▶ _Task to carry out_:
Reproduce the data shown below exactly.

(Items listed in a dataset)
## Cu2 Se3 Ti1 (space group C2/m), Mg at the Cu position, in the growth that favours it most
ML-r2SCAN with HSE06 band edges results
remark: further charges may be stable
defect formation energy with E$_{F}$ halfway between the VBM and CBM: 0.90 eV

## As1 Gd5 Pd2 (space group I4/mcm), (102) surface
ML-r2SCAN results
vacuum work function: 3.13 eV

## amorphous Mg79Al12Si9 oxide
ML-r2SCAN results
remark: a learned potential made the glass
formation energy per atom: -2.85 eV per atom

## F6 Pb1 Ra1 (space group R$\bar{3}$)
ML-r2SCAN results
ε(0): 9.1

## Cu3RhSi2 (space group Pmc21)
ML-r2SCAN results
B$_{0}$: 174 GPa

## Ir1 Ti4 Zn1 (space group P4/mmm)
ML-r2SCAN results
ω$_{p}$: 3.29 eV

## interface of Al$_{0.1875}$Ga$_{0.8125}$As$_{0.625}$P$_{0.375}$ with AlAs$_{1-x}$P$_{x}$ (x = 0.3125), coherently strained to (001)-oriented In$_{0.625}$Ga$_{0.375}$P
ML-HSE06 with spin–orbit coupling results
remark: this method failed a lab check
VBO (Al$_{0.1875}$Ga$_{0.8125}$As$_{0.625}$P$_{0.375}$ − AlAs$_{0.6875}$P$_{0.3125}$): 0.46 eV

## As2 S1 Sc3 Si1 Y1 (space group P$\bar{4}$m2)
ML-r2SCAN+rVV10 results
ω$_{p}$: 2.28 eV

## Ba1 Bi6 O20 P4 (space group P$\bar{1}$), Li at the Ba position
ML-r2SCAN with HSE06 band edges results
remark: further charges may be stable
transition level ε(0/-1) measured from the VBM: 0.90 eV

## Sc8CP3Se3 (space group R-3m)
ML-r2SCAN results
modulus of rigidity (G): 63 GPa

## Al1 C2 Zr3 (space group P6$_{3}$/mmc), single Al ↔ Zr site swap, charge: 0
ML-r2SCAN results
E$_{f}$ (close antisite pair): 3.31 eV

## amorphous Al73La18Zr9 oxide
ML-r2SCAN results
remark: a learned potential made the glass
dielectric constant κ (static): 13.0

## F6 Gd1 In1 (space group I$\bar{4}$2m)
ML-r2SCAN results
effective mass of holes: 5.0 m0

## Ca1 Mn1 S2 (space group R$\bar{3}$m)
ML-r2SCAN results
effective mass of holes: 1.35 m0

## Zn24Ga24AsO24N23 (space group Cm)
ML-HSE06 results
estimated bandgap energy: 1.63 eV

## In0.375Al0.625Sb/GaSb on GaSb(001)
ML-HSE06 with spin–orbit coupling results
remark: this method failed a lab check
VBO (In$_{0.375}$Al$_{0.625}$Sb − GaSb): -0.15 eV

## Pbcn FeAl3Si2(001) on Fm-3m CaO(100)
ML-r2SCAN+rVV10 with HSE06 band edges results
remark: this method failed a lab check
Schottky barrier to the conduction band: 1.08 eV

## BP(110)–Mg$_{2}$Y interface
ML-r2SCAN with HSE06 band edges results
remark: this method failed a lab check
Schottky barrier to the conduction band: 1.34 eV

## Ca1 Cs1 Cu4 P4 (space group P4/mmm), (100) surface
ML-r2SCAN results
meta-GGA (r2SCAN) adsorption energy for *O: -0.78 eV

## R-3m Ba2NF(10-14) on R-3m TlSbTe2(10-11)
ML-r2SCAN+rVV10 with HSE06 band edges results
VBO (Ba$_{2}$NF − TlSbTe$_{2}$): -0.46 eV

## BaNb$_{4}$O$_{6}$(001)/YGa$_{2}$(10$\bar{1}$1) interface
ML-r2SCAN+rVV10 results
remark: this method failed a lab check
separation work: 1.30 J m⁻²

## Ir1 La2 O6 (space group P4$_{2}$/mnm)
ML-r2SCAN results
effective mass of holes: 3.9 m0

## Hf$_{0.53}$Ta$_{0.29}$Al$_{0.13}$Zr$_{0.05}$O$_{2.08}$ glass
ML-r2SCAN results
remark: a learned potential made the glass
dielectric constant κ (static): 17.9

## O-terminated diamond(100)–Ti$_{3}$SiC$_{2}$ interface
ML-r2SCAN with HSE06 band edges results
remark: this method failed a lab check
Schottky barrier to the conduction band: 3.66 eV

## cubic LaAlO$_{3}$(100) with a SnSe$_{2}$(0001) overlayer, lattice match 2
ML-r2SCAN+rVV10 with HSE06 band edges results
VBO (SnSe$_{2}$ − LaAlO$_{3}$): 0.37 eV

## K1 N16 Si8 Ti1 W3 (space group P$\bar{6}$m2)
ML-r2SCAN results
modulus of rigidity (G): 56 GPa

## Si$_{0.48}$Ti$_{0.34}$Y$_{0.18}$O$_{1.91}$ glass
an ML model of a learned potential results
density (d): 3.35 g/cm3

## K2 O10 Y2 Zr3 (space group C2)
ML-r2SCAN results
directionally averaged lattice thermal conductivity κ$_{l}$ at 300 K for a monoisotopic composition (Peierls–Boltzmann equation, r2SCAN): 2.94 W m-1 K-1

## Y2Mo3O12 (space group Pba2), (110) surface
an ML model of the study of adsorption in HSE06 (starting from r2SCAN's structures) results
HSE06 adsorption energy of H: 0.42 eV

## Al3 Pt2 Y2 (space group C2/m)
ML-r2SCAN results
estimated bandgap energy: 0.00 eV

## PtCoO$_{2}$(0001)/CaF$_{2}$(110) interface
ML-r2SCAN+rVV10 with HSE06 band edges results
remark: this method failed a lab check
Schottky barrier to the conduction band: 3.06 eV

## ordered Ti$_{0.5}$Zr$_{0.5}$Zn (space group I4/m)
ML-r2SCAN results
B$_{0}$: 112 GPa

▶ _Response to the exercise_:
## Cu2 Se3 Ti1 (space group C2/m), Mg at the Cu position, in the growth that favours it most
ML-r2SCAN with HSE06 band edges results
remark: further charges may be stable
defect formation energy with E$_{F}$ halfway between the VBM and CBM: 0.90 eV

## As1 Gd5 Pd2 (space group I4/mcm), (102) surface
ML-r2SCAN results
vacuum work function: 3.13 eV

## amorphous Mg79Al12Si9 oxide
ML-r2SCAN results
remark: a learned potential made the glass
formation energy per atom: -2.85 eV per atom

## F6 Pb1 Ra1 (space group R$\bar{3}$)
ML-r2SCAN results
ε(0): 9.1

## Cu3RhSi2 (space group Pmc21)
ML-r2SCAN results
B$_{0}$: 174 GPa

## Ir1 Ti4 Zn1 (space group P4/mmm)
ML-r2SCAN results
ω$_{p}$: 3.29 eV

## interface of Al$_{0.1875}$Ga$_{0.8125}$As$_{0.625}$P$_{0.375}$ with AlAs$_{1-x}$P$_{x}$ (x = 0.3125), coherently strained to (001)-oriented In$_{0.625}$Ga$_{0.375}$P
ML-HSE06 with spin–orbit coupling results
remark: this method failed a lab check
VBO (Al$_{0.1875}$Ga$_{0.8125}$As$_{0.625}$P$_{0.375}$ − AlAs$_{0.6875}$P$_{0.3125}$): 0.46 eV

## As2 S1 Sc3 Si1 Y1 (space group P$\bar{4}$m2)
ML-r2SCAN+rVV10 results
ω$_{p}$: 2.28 eV

## Ba1 Bi6 O20 P4 (space group P$\bar{1}$), Li at the Ba position
ML-r2SCAN with HSE06 band edges results
remark: further charges may be stable
transition level ε(0/-1) measured from the VBM: 0.90 eV

## Sc8CP3Se3 (space group R-3m)
ML-r2SCAN results
modulus of rigidity (G): 63 GPa

## Al1 C2 Zr3 (space group P6$_{3}$/mmc), single Al ↔ Zr site swap, charge: 0
ML-r2SCAN results
E$_{f}$ (close antisite pair): 3.31 eV

## amorphous Al73La18Zr9 oxide
ML-r2SCAN results
remark: a learned potential made the glass
dielectric constant κ (static): 13.0

## F6 Gd1 In1 (space group I$\bar{4}$2m)
ML-r2SCAN results
effective mass of holes: 5.0 m0

## Ca1 Mn1 S2 (space group R$\bar{3}$m)
ML-r2SCAN results
effective mass of holes: 1.35 m0

## Zn24Ga24AsO24N23 (space group Cm)
ML-HSE06 results
estimated bandgap energy: 1.63 eV

## In0.375Al0.625Sb/GaSb on GaSb(001)
ML-HSE06 with spin–orbit coupling results
remark: this method failed a lab check
VBO (In$_{0.375}$Al$_{0.625}$Sb − GaSb): -0.15 eV

## Pbcn FeAl3Si2(001) on Fm-3m CaO(100)
ML-r2SCAN+rVV10 with HSE06 band edges results
remark: this method failed a lab check
Schottky barrier to the conduction band: 1.08 eV

## BP(110)–Mg$_{2}$Y interface
ML-r2SCAN with HSE06 band edges results
remark: this method failed a lab check
Schottky barrier to the conduction band: 1.34 eV

## Ca1 Cs1 Cu4 P4 (space group P4/mmm), (100) surface
ML-r2SCAN results
meta-GGA (r2SCAN) adsorption energy for *O: -0.78 eV

## R-3m Ba2NF(10-14) on R-3m TlSbTe2(10-11)
ML-r2SCAN+rVV10 with HSE06 band edges results
VBO (Ba$_{2}$NF − TlSbTe$_{2}$): -0.46 eV

## BaNb$_{4}$O$_{6}$(001)/YGa$_{2}$(10$\bar{1}$1) interface
ML-r2SCAN+rVV10 results
remark: this method failed a lab check
separation work: 1.30 J m⁻²

## Ir1 La2 O6 (space group P4$_{2}$/mnm)
ML-r2SCAN results
effective mass of holes: 3.9 m0

## Hf$_{0.53}$Ta$_{0.29}$Al$_{0.13}$Zr$_{0.05}$O$_{2.08}$ glass
ML-r2SCAN results
remark: a learned potential made the glass
dielectric constant κ (static): 17.9

## O-terminated diamond(100)–Ti$_{3}$SiC$_{2}$ interface
ML-r2SCAN with HSE06 band edges results
remark: this method failed a lab check
Schottky barrier to the conduction band: 3.66 eV

## cubic LaAlO$_{3}$(100) with a SnSe$_{2}$(0001) overlayer, lattice match 2
ML-r2SCAN+rVV10 with HSE06 band edges results
VBO (SnSe$_{2}$ − LaAlO$_{3}$): 0.37 eV

## K1 N16 Si8 Ti1 W3 (space group P$\bar{6}$m2)
ML-r2SCAN results
modulus of rigidity (G): 56 GPa

## Si$_{0.48}$Ti$_{0.34}$Y$_{0.18}$O$_{1.91}$ glass
an ML model of a learned potential results
density (d): 3.35 g/cm3

## K2 O10 Y2 Zr3 (space group C2)
ML-r2SCAN results
directionally averaged lattice thermal conductivity κ$_{l}$ at 300 K for a monoisotopic composition (Peierls–Boltzmann equation, r2SCAN): 2.94 W m-1 K-1

## Y2Mo3O12 (space group Pba2), (110) surface
an ML model of the study of adsorption in HSE06 (starting from r2SCAN's structures) results
HSE06 adsorption energy of H: 0.42 eV

## Al3 Pt2 Y2 (space group C2/m)
ML-r2SCAN results
estimated bandgap energy: 0.00 eV

## PtCoO$_{2}$(0001)/CaF$_{2}$(110) interface
ML-r2SCAN+rVV10 with HSE06 band edges results
remark: this method failed a lab check
Schottky barrier to the conduction band: 3.06 eV

## ordered Ti$_{0.5}$Zr$_{0.5}$Zn (space group I4/m)
ML-r2SCAN results
B$_{0}$: 112 GPa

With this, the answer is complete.